After finding the line with "100.3 kJ/mol |" in the data below, set down exactly each line through the one with "species 552 1/cm |", inclusive, and stop there.

(Saved data entries)
########

Simulation summary

| Crystal | Symmetry | System | Functional | Remark | Result |
|---|---|---|---|---|---|
| bare Ru(0001) | - | reaction Ru(tmm)(CO)3 → C7H5O3Ru* + H* (by C-H scission; Ru(tmm)(CO)3 = tricarbonyl(trimethylenemethane)ruthenium) at a full inhibitor layer of 2,2,6,6-tetramethyl-3,5-heptanedione (enol) (bound by Hthd → C11H19O2* + ½ H2; 1.9 per nm²), 1.57 nm² cell | r2SCAN+rVV10 | an unconfirmed saddle; the inhibitors move aside, over an unknown barrier | Bader atomic charge of the Ru atom taking part in the reaction, at the transition state 0.11 e; Bader atomic charge of the C atom taking part in the reaction, at the transition state -0.37 e; Bader atomic charge of the H atom taking part in the reaction, at the transition state -0.03 e |
| C2H6 adsorbed on the Mo/N-terminated (001) surface of β-Mo2N | - | - | rev-vdW-DF2 | - | longest carbon-hydrogen bond length in the adsorbate 1.12 Å; r(C–C) within the adsorbate 1.52 Å |
| O_i point defect near the interface of a-Al2O3 on a-InGaZnO4 | - | 3.9 Å into the amorphous InGaZnO4 from interface 1, bonded to 1 Ga + 2 O at charge +2, bonded to 1 Ga + 2 In at charge -2 | HSE06 | one site in one model; its depth differs with its charge | total spin magnetisation in charge state +2 0.00 μ_B; nearest-neighbor distance of the O atom, to O, charge state +2 1.384 Å; IAO atomic charge of O for the defect in charge state +2 0.01 e |
| a-InGaZnO (In:Ga:Zn = 2:1:2) | - | Ga atom (with a share of the trapped electrons; neighbours O at 1.84, 1.85, 1.86 and 1.89 Å; nearest metal Ga at 2.96 Å; 2.4 Å from the defect) at an O vacancy (charge 0; the missing O was bonded to 1 In, 1 Ga and 1 Zn; nearest metals Zn at 1.7 Å, In at 1.8 Å, Ga at 2.4 Å, Zn at 2.9 Å and In at 3.2 Å) | r2SCAN | not checked against measurements; a learned potential made the glass; with the core hole its sign may differ | Ga 1s binding energy shift in the initial-state approximation, relative to the Ga mean in the pristine film 0.30 eV; initial-state ΔBE(Ga 1s) vs. the same atom without the defect 0.55 eV |
| a Ge dangling bond (backed by two Si and one Ge) near the interface of SiO2 on relaxed Si0.25Ge0.75(001) | - | 1.4 Å into the Si0.25Ge0.75 from interface 1, total charge 0, reaction: Ge• + HF → Ge-F + H | r2SCAN + harmonic transition-state theory | one path at one site in one model; the released atom ends up bonded, not free; only H's modes are counted; no tunnelling; not checked against measurements | hydrogen-to-deuterium isotope effect on the forward reaction rate at 125 °C 5.4; hydrogen-to-deuterium isotope effect on the forward reaction rate at 400 °C 2.8; KIE (k_H/k_D) of the reverse reaction at 125 °C 2.6; KIE (k_H/k_D) of the reverse reaction at 400 °C 1.8 |
| vacancy-compensated Ca-doped Pca2₁ HfO2, Ca on 3.12% of cation sites and vacancies on 1.56% of O sites | - | (111) film, +1% biaxial strain, Hf31CaO63 SQS cell, homogeneous polarization switching via Pbcm with O crossing the cation planes | HSE06 on r2SCAN+rVV10 geometries | not checked against measurements | polarisation switching barrier 193.9 meV per formula unit |
| amorphous InGaZnO4 (cooled at 270 K/ps) | - | Zn atom (bonded to 4 O; 3.90 Å from the defect) at interstitial H (charge +1; as a hydroxyl; nearest metals Ga at 2.5 Å, Zn at 2.5 Å, Ga at 2.7 Å, Ga at 3.4 Å and In at 3.4 Å) | LAK on r2SCAN geometries | such values missed their lab check; a learned potential made the glass | C_Q (e²qQ/h) of ⁶⁷Zn -31.6 MHz |
| hafnium | P63/mmc, no. 194 | 1/3[1-100](0001) slip, in-plane biaxial strain of +2% (positive = tensile) | r2SCAN | - | magnitude of the slip displacement vector 1.884 Å |
| In2O3 in the amorphous phase | - | In atom (bonded to 6 O at 2.09 to 2.36 Å), defect-free, melt-quenched sample 1 | LAK on r2SCAN geometries | such values missed their lab check, which had only other elements; a learned potential made the glass; the sign means little, as η is near 1 | ¹¹⁵In NQCC (C_Q) -158 MHz |
| the second transition state in the aqueous cleavage of the Si-N bond of Si(OH)3-N(SiH3)2 (a cluster model of silicon nitride) by H3PO4 | - | 3 further explicit waters, etchant at 1 mol/L, associative path; at this point: Si-N breaks | B3LYP-D4/C-PCM | - | r(Si–N_leaving) 2.338 Å; magnitude of the imaginary frequency ν‡ 128 1/cm |
| isolated Li⁰–Au⁰ atom pair | - | lowest state identified, spin-unrestricted SCF | scalar-relativistic r2SCAN | - | expectation value of S² at a separation of 0.4 Å 0.00; expectation value of S² at a separation of 0.45 Å 0.00; expectation value of S² at a separation of 0.5 Å 0.00; expectation value of S² at a separation of 0.6 Å 0.00; expectation value of S² at a separation of 0.7 Å 0.00; expectation value of S² at a separation of 0.8 Å 0.00 |
| Ti(NH3)I4 adsorbed on N/Ti-terminated TiN(100) | - | - | r2SCAN+rVV10//rev-vdW-DF2 | the same calculation in rev-vdW-DF2 missed its lab check | formation energy taking Ti(s), HI(g), NH3(g) and H2(g) as the reference states -10.22 eV |
| F-adsorbed GaN(10-10) (θ = 18.3 F/nm², initially adsorbate-free surface) | - | periodic surface cell, 0.99 nm² in area | r2SCAN+rVV10 | a rebuilt layer, which a real surface needn't reach; from a provisional projection | F-Ga ICOHP (avg.), added F attached to 2 Ga -4.38 eV; mean ICOBI per F–Ga bond, added F with 2 Ga neighbours 0.38 |
| (111) surface of silicon with one H atop every top-layer Si atom | - | etch step (*Si)Si(OH)3 + HF(g) → *SiH + SiF(OH)3(g) (HF breaking the last Si-Si back bond; once the site has reacted with 2 H2O), periodic surface cell, 1.15 nm² in area | rev-vdW-DF2//r2SCAN+rVV10 | r2SCAN+rVV10 missed its lab check on barriers | forward activation barrier starting from the adsorbed reactant 1.58 eV; transition state energy with respect to the separated reactants 1.07 eV; reverse activation energy from the adsorbed products 3.11 eV |
| cubic Sc2O3 | Ia-3 | Mg on Sc's site, in its lowest form at each charge | HSE06 | not checked against measurements | relaxation volume in charge state -1 with the Fermi level at the valence band maximum -0.8 Å³; relaxation volume at charge -1, Fermi level at the bottom of the conduction band -2.1 Å³; slope of defect formation energy vs. (001) biaxial tensile strain, charge state -1, Fermi level at VBM 10 meV/%; dE_f/dε for uniaxial stress ∥ [110] (ε > 0 in tension, q = -1, E_F = E_VBM, min. over orientations) -1 meV/%; formation energy change per unit tensile strain under [110] uniaxial stress, highest value over orientations, q = -1, E_F at the valence band maximum 9 meV/% |
| SiO2 glass | - | reaction Si-O + HCl → Si-Cl + H-O of one molecule with one Si-O bond, one bond chosen as representative, 1.62 Å long, coordination 4 O at the attacked Si and 2 Si at the leaving O, angle at that O 142° | rev-vdW-DF2 on r2SCAN+rVV10 geometries | barely checked against measurements; a learned potential made the glass; probably about 0.2 eV too low, to judge by coupled cluster on molecules | transition-state energy relative to the gas-phase molecule and pristine glass 1.54 eV; barrier height from the molecule's lowest-energy configuration adjacent to the bond 1.81 eV |
| Ti4/Cu(111) | - | energetically best mounded or standing shape | r2SCAN+rVV10 | - | shortest Ti-Ti internuclear distance in the cluster 2.54 Å; shortest distance to a surface Cu atom 2.47 Å; net atomic charge summed over the cluster, Bader method 1.98 e; μ_spin(cluster), Hirshfeld 3.3 μ_B; adhesion energy relative to the free cluster frozen in its supported geometry (positive = bound) 7.84 eV |
| Ta at the coincidence interface of Cu(111) with cubic (3C) SiC(111) terminated by Si | - | area per solute 0.72 nm², supercell with 13:9 surface cells, rotation angle 13.9°, in-plane strains in SiC of -1.4% and -1.4% | PBEsol | the same calculation in r2SCAN missed its lab check; an idealized interface, with no sites tried inside the SiC; the conductor would break within itself first; includes a transfer of charge that parted faces wouldn't have | effect of solute on work of separation, per solute atom, Rice-Wang (positive = cohesion-enhancing, negative = embrittling), SiC-side fracture surface carrying the solute 1.38 eV |
| gas-phase reaction MoOF4 + NH3 → MoOF3(NH2) + HF | - | - | transition-state theory on ωB97M-V//PBE0-D3(BJ) | not checked against measurements; the barrier from the reactants' complex may be much higher | lg(k′/s⁻¹) at 200 °C and 100 Pa coreactant partial pressure, pseudo-first-order -6.3; lg(k′/s⁻¹) at 300 °C and 100 Pa coreactant partial pressure, pseudo-first-order -4.8; lg(k′/s⁻¹) at 400 °C and 100 Pa coreactant partial pressure, pseudo-first-order -3.6 |
| otherwise H-passivated Si(001)-2×1 surface with rebonded SB steps | - | reaction CH3* + H* → CH4(g) (recombinative desorption) at the two atoms of the upper terrace's last dimer (Ge-CH3 and Ge-H), slab model with a 4.73 nm² lateral cell | HSE06-D3(BJ)//r2SCAN+rVV10 | not checked against measurements | reaction energy ΔE_r to the isolated products 1.11 eV; reaction energy to the adsorbed products, before desorption 0.91 eV; desorption energy of the volatile product 0.20 eV |
| HfCl4 + SiH2Cl2 → HfHCl3 + SiHCl3 (gas-phase ligand exchange) | - | - | CCSD(T)//ωB97X-D3(BJ) | not checked against measurements; a lower saddle may exist; its basis overbinds saddles with such heavy atoms, so the barrier is probably too low | relative enthalpy ΔH of the singlet TS in step 1 of 2 at 298 K (separated reactants as zero) 100.3 kJ/mol |
| IrF(ads) on IrSi(011) (b < a < c setting) with outermost Si layer | - | - | rev-vdW-DF2 | - | q_ads (Bader) -0.96 e; change in work function due to adsorption of one adsorbate per 1.57 nm² 0.34 eV; largest harmonic frequency of the adsorbed species 552 1/cm |
| gaseous Mo(EtCp) | - | name: (ethylcyclopentadienyl)molybdenum | PBE0-D3(BJ)//ωB97X-D3(BJ) | not checked against measurements | adiabatic ionisation potential (AIP) for forming the rearranged cation 5.55 eV; electron affinity (vertical) 0.80 eV; adiabatic electron affinity 0.96 eV; negative-ion vertical detachment energy 1.07 eV |
| reconstructed fluorinated monoclinic HfO2(-111) surface bearing F, after replacement of 4.6 O atoms per nm² with 2 F each | - | periodic surface cell, 1.31 nm² in area | r2SCAN+rVV10 | a rebuilt layer, which a real surface needn't reach | number of severed backbonds in the slab cell 4 |
| a-InGaZnO (In:Ga:Zn = 1:1:2) | - | O atom (bonded to 1 Ga and 3 Zn; 3.21 Å from the defect) at an O vacancy holding two H (charge +2; as one H on metal and a hydroxyl; the missing O was bonded to 3 In and 1 Zn; nearest metals Zn at 1.9 Å, In at 2.0 Å, In at 2.3 Å, In at 2.9 Å and Zn at 3.7 Å) | LAK on r2SCAN geometries | such values missed their lab check; a learned potential made the glass; the sign means little, as η is near 1 | C_Q(¹⁷O) -2.18 MHz |
| iridium | - | tantalum–vacancy pair (Ta_Ir–V_Ir), most stable configuration on the diffusion path | RPBE | a rival form or path lies close; the same calculation in PBEsol missed its lab check | V_rel -2.5 Å³ |
| COOH surface species on a TaSi2(10-12) slab with silicon termination | - | - | rev-vdW-DF2 | - | q_ads (Bader) -0.90 e; change in work function due to adsorption of one adsorbate per 1.53 nm² -0.01 eV; largest harmonic frequency of the adsorbed species 3493 1/cm |
| InGaZnO4 in the R3m structure with 25% Zr occupancy of the Ga positions (dopant density 3.1×10²¹ cm⁻³) | - | crystal with separate Ga and Zn layers, neutral dopants in a periodic supercell, undoped r2SCAN lattice parameters, without SOC | LAK on r2SCAN geometries | not checked against measurements | Fermi velocity relative to that of the undoped band, corrected for supercell zone folding 1.02; unfolded spectral weight at the Fermi wave vector k_F 90 %; Zr-projected weight of the band at E_F 2.0 %; site-projected band weight at the Fermi surface (replaced atom, before doping) 4.5 % |
| β-silicon nitride | - | magnesium at the silicon position (Mg_Si) | HSE06 | - | zero-phonon line (ZPL) for electron capture at q = -1 4.36 eV; d_FC (electron capture, initial charge state -1) 0.89 eV; avg. phonon energy (e⁻ capture at q = -1) 92 meV; lower-bound estimate of the Huang–Rhys parameter S for electron trapping in charge state -1 9.7; classical barrier height E_b for radiationless electron capture at defect charge -1 3.36 eV; vertical emission energy for radiative electron capture by the -1 state 3.47 eV |
| hexafluorobutadiene adsorbed on bare β-Ga2O3(010) | - | non-dissociative adsorption, θ = 0.73 nm⁻² | r2SCAN+rVV10 | the surface is metastable, as it has a lower form; at best metastable, as a reacted form is lower in r2SCAN+rVV10; a bond of the surface opens | shortest interfacial C-Ga bond, adsorbate C to substrate Ga 2.01 Å; shortest interfacial F-Ga bond, adsorbate F to substrate Ga 2.01 Å; shortest interfacial C-O bond, adsorbate C to substrate O 1.37 Å; largest change in C-C bond length on adsorption 0.210 Å; maximum change in C–F bond length upon adsorption 0.180 Å |
| Mo(110) (bare) against a-Si3N4 terminated by NH2 at 4.3 per nm² and NH at 4.3 per nm² | - | initial uptake of Mo(CO)6 after the inhibitor C6H6 (100 Pa; a layer with a one-molecule gap in each cell wherever it stays), P_prec = 10 Pa | transition-state theory on optB88-vdW//r2SCAN+rVV10 (no better than guessing on published processes) | r2SCAN+rVV10 missed its lab check on sticking probabilities; first steps on ideal surfaces, not a film's selectivity; one patch of a glass that a learned potential made; the slab has a lower form; this approach missed its lab check on selectivity; uptake on Mo(110) may be too high | log10 of the uptake selectivity for Mo(110) over Si3N4 (ratio of rates) at 150 °C 10.4; log10 of the uptake selectivity for Mo(110) over Si3N4 (ratio of rates) at 250 °C 9.2; log10 of the uptake selectivity for Mo(110) over Si3N4 (ratio of rates) at 350 °C 8.4 |
| the aqueous cleavage of the Si-N bond of Si(OH)3-NHSi(OH)3 (a cluster model of silicon nitride) by HF2⁻ | - | 3 further explicit waters, etchant at 1 mol/L, associative path | ωB97M-V/SMD//B3LYP-D4 | this method missed its lab check; ωB97M-V's Si-N barriers are far below those from measured etch rates | gas-phase electronic energy component of the Gibbs free energy of activation at 25 °C 49.8 kJ/mol; continuum solvation contribution to ΔG‡ at 25 °C -19.0 kJ/mol; ZPE correction to the activation free energy at 25 °C 9.9 kJ/mol; thermal enthalpy contribution to the Gibbs free energy of activation at 25 °C -3.4 kJ/mol; −TΔS‡ at 25 °C 7.3 kJ/mol |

########

REPLY TO THE EXERCISE
| HfCl4 + SiH2Cl2 → HfHCl3 + SiHCl3 (gas-phase ligand exchange) | - | - | CCSD(T)//ωB97X-D3(BJ) | not checked against measurements; a lower saddle may exist; its basis overbinds saddles with such heavy atoms, so the barrier is probably too low | relative enthalpy ΔH of the singlet TS in step 1 of 2 at 298 K (separated reactants as zero) 100.3 kJ/mol |
| IrF(ads) on IrSi(011) (b < a < c setting) with outermost Si layer | - | - | rev-vdW-DF2 | - | q_ads (Bader) -0.96 e; change in work function due to adsorption of one adsorbate per 1.57 nm² 0.34 eV; largest harmonic frequency of the adsorbed species 552 1/cm |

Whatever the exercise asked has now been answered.